§ **TASK INSTRUCTIONS**: Extract every line of the material that holds the string "barium".
#### RECORDED DATA
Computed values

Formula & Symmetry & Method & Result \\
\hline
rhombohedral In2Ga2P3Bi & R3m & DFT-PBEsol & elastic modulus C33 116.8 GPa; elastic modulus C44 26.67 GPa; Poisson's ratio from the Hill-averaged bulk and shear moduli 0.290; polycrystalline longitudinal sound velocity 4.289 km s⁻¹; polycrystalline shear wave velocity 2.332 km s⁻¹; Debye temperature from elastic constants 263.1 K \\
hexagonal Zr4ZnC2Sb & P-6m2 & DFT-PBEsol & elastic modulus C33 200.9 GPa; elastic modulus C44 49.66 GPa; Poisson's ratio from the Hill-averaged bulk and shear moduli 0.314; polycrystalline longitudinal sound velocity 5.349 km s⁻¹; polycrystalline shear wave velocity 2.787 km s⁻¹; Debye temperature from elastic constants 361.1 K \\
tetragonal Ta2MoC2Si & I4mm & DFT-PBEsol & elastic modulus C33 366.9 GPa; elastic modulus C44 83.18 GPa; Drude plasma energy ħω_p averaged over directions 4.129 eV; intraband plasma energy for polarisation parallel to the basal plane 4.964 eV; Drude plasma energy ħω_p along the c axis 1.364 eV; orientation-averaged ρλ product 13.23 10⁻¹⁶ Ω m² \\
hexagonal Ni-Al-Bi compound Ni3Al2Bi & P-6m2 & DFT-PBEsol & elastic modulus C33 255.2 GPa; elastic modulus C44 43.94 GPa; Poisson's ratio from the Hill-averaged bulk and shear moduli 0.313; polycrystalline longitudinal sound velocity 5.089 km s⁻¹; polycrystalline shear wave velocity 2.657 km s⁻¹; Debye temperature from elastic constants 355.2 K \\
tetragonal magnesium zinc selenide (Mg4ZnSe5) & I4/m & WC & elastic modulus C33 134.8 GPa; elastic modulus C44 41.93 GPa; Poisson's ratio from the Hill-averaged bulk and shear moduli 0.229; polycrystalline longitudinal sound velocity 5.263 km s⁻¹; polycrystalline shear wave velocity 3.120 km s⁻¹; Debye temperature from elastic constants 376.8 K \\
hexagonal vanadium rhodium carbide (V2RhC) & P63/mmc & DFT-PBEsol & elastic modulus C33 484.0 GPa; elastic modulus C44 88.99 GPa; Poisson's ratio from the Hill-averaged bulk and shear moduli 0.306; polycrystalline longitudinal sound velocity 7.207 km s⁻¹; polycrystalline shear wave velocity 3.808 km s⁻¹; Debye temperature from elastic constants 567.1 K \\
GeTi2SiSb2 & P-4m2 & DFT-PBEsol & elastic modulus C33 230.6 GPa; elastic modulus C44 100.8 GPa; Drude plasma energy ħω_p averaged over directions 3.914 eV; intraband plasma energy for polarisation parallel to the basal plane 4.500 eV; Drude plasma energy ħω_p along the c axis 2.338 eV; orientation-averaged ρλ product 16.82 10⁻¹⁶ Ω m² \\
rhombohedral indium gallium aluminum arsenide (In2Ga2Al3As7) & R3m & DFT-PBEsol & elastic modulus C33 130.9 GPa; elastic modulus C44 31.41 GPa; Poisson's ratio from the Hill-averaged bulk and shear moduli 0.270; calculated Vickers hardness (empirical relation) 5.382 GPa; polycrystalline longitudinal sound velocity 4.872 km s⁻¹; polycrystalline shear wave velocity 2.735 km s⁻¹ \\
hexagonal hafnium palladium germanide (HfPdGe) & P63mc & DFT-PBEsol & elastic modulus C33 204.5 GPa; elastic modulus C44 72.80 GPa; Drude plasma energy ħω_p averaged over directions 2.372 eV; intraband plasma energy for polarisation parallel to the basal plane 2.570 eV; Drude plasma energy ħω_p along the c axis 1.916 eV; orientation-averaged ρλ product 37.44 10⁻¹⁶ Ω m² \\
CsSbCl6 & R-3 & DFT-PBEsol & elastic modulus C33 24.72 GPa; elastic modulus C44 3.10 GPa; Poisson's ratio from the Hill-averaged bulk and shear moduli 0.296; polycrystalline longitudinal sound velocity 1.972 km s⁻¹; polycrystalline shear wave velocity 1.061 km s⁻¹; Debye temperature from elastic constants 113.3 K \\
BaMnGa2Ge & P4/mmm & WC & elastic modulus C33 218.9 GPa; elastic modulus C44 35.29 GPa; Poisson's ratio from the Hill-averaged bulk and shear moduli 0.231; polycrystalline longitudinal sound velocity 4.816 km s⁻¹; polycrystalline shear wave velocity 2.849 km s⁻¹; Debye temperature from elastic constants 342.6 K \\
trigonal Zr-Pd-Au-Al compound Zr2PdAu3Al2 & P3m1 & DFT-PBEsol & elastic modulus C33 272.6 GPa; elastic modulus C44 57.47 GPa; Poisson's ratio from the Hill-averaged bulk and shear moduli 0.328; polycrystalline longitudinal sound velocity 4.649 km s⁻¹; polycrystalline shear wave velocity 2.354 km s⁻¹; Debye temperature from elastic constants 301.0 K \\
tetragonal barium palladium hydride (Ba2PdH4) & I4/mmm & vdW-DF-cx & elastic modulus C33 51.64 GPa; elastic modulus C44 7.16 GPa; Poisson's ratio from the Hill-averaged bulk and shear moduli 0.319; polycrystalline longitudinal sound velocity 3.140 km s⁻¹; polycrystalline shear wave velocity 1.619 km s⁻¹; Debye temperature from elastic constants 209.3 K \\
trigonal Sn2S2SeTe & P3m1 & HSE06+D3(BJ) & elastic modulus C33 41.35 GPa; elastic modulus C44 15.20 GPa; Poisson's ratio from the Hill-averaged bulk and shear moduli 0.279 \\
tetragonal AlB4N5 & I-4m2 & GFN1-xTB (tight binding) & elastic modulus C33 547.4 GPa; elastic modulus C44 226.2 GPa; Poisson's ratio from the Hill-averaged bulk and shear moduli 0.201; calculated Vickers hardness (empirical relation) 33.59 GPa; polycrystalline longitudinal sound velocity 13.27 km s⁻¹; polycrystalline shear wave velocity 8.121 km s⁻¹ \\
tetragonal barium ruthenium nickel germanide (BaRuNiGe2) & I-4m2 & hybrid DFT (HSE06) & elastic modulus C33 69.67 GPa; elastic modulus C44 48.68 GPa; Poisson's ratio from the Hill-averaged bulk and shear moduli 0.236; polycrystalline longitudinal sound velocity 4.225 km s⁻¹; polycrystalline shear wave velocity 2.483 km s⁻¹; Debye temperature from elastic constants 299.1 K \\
########
§ **ANSWER TO THIS EXERCISE**:
tetragonal barium palladium hydride (Ba2PdH4) & I4/mmm & vdW-DF-cx & elastic modulus C33 51.64 GPa; elastic modulus C44 7.16 GPa; Poisson's ratio from the Hill-averaged bulk and shear moduli 0.319; polycrystalline longitudinal sound velocity 3.140 km s⁻¹; polycrystalline shear wave velocity 1.619 km s⁻¹; Debye temperature from elastic constants 209.3 K \\
tetragonal barium ruthenium nickel germanide (BaRuNiGe2) & I-4m2 & hybrid DFT (HSE06) & elastic modulus C33 69.67 GPa; elastic modulus C44 48.68 GPa; Poisson's ratio from the Hill-averaged bulk and shear moduli 0.236; polycrystalline longitudinal sound velocity 4.225 km s⁻¹; polycrystalline shear wave velocity 2.483 km s⁻¹; Debye temperature from elastic constants 299.1 K \\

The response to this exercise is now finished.